- PROBLEM DETAILS
Each of the lines below must be written out exactly as shown.

- GIVEN INFORMATION
| formula | symmetry | case | lab value | functional | largest single-site spin moment (m_max) [Bohr magnetons] | strain-induced change in total energy [meV/atom] | half-trace of the in-plane stress tensor (compression negative) [GPa] |
|---|---|---|---|---|---|---|---|
| MnO | I-4m2, tetragonal | +1.5% biaxial strain parallel to (001) | unstrained MnO (Fm-3m): ordered moment 4.79 μB (for Mn) | LDA | 3.336 | 2.127 | 2.058 |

- ANSWER TO THE PROBLEM
| formula | symmetry | case | lab value | functional | largest single-site spin moment (m_max) [Bohr magnetons] | strain-induced change in total energy [meV/atom] | half-trace of the in-plane stress tensor (compression negative) [GPa] |
|---|---|---|---|---|---|---|---|
| MnO | I-4m2, tetragonal | +1.5% biaxial strain parallel to (001) | unstrained MnO (Fm-3m): ordered moment 4.79 μB (for Mn) | LDA | 3.336 | 2.127 | 2.058 |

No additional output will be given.